● **Your assignment**: Once you find the line with "120, -0.18, 185" in the entries below, return exactly every line from it through the line with "VSiP: 90, -0.63, 685".

[Opening Given records section]

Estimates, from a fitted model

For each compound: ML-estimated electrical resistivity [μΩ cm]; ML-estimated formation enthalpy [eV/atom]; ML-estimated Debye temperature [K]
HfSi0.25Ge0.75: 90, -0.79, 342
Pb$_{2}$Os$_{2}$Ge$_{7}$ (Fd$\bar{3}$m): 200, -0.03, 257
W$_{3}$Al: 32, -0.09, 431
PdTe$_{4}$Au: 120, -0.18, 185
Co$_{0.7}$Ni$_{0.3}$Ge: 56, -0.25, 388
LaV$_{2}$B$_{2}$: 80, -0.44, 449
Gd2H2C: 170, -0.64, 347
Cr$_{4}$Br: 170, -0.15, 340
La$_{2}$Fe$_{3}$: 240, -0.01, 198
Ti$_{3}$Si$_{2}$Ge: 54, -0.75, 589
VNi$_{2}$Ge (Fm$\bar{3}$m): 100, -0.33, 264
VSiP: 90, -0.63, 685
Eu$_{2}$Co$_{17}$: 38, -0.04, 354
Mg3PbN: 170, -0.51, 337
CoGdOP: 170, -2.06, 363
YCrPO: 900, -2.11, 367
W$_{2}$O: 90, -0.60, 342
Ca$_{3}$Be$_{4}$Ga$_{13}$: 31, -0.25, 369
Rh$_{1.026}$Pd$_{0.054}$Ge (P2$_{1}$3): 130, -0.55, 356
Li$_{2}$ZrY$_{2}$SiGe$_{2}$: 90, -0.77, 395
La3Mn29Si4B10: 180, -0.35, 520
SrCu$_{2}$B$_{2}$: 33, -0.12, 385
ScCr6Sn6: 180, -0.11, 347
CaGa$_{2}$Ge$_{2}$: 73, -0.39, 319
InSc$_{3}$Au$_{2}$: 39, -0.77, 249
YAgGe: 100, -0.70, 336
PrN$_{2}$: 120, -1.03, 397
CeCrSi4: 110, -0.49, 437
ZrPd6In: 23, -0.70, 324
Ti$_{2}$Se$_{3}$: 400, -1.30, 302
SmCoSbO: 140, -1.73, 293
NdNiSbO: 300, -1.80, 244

[Closing Given records section]
[Opening Given records section]

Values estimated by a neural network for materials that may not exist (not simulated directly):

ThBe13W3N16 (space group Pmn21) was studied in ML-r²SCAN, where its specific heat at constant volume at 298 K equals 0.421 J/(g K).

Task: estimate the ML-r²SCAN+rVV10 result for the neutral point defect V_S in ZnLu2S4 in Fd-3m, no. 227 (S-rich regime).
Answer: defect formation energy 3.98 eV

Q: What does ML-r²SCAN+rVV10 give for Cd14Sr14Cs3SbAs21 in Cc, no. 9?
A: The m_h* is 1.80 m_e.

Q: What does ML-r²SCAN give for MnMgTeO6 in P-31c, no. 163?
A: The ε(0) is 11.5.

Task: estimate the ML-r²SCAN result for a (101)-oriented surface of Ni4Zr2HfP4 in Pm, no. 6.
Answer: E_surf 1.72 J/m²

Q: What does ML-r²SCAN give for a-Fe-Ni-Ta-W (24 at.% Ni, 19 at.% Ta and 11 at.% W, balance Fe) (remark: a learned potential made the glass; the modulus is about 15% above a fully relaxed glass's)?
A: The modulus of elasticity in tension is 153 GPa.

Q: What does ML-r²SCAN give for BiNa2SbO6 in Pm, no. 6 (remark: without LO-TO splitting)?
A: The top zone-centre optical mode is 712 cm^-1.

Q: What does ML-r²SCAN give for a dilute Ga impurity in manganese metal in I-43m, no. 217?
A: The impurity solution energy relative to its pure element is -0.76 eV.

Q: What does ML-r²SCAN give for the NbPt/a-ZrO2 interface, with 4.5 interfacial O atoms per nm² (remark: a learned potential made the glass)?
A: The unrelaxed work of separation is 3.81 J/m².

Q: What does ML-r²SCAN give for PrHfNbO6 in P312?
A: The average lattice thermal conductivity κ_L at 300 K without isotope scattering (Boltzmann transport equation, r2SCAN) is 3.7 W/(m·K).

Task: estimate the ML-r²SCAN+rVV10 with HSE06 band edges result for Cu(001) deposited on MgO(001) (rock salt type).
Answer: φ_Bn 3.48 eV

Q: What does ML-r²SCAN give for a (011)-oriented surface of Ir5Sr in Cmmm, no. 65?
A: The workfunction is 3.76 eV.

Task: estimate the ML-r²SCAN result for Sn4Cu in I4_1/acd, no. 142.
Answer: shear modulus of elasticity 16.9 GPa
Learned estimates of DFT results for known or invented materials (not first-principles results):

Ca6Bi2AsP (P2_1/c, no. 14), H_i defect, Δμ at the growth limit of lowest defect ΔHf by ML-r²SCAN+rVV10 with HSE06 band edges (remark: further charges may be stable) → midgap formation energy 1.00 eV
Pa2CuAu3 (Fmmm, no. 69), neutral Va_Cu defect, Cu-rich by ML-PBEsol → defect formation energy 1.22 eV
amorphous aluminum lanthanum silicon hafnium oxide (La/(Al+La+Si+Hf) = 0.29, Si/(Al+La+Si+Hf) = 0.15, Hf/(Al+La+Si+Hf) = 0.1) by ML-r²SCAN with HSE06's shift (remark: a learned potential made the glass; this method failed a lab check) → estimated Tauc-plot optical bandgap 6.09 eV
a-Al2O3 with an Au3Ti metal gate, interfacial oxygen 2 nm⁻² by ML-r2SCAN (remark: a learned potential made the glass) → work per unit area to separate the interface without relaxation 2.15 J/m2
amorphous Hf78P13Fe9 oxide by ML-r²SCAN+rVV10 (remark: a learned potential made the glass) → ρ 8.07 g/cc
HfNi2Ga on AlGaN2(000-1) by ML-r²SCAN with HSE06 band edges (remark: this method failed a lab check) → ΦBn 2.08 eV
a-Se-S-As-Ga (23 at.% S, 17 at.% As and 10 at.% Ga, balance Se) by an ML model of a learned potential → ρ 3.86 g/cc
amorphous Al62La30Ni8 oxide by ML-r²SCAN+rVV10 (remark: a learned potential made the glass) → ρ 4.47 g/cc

[Closing Given records section]

● **Solved problem**:
PdTe$_{4}$Au: 120, -0.18, 185
Co$_{0.7}$Ni$_{0.3}$Ge: 56, -0.25, 388
LaV$_{2}$B$_{2}$: 80, -0.44, 449
Gd2H2C: 170, -0.64, 347
Cr$_{4}$Br: 170, -0.15, 340
La$_{2}$Fe$_{3}$: 240, -0.01, 198
Ti$_{3}$Si$_{2}$Ge: 54, -0.75, 589
VNi$_{2}$Ge (Fm$\bar{3}$m): 100, -0.33, 264
VSiP: 90, -0.63, 685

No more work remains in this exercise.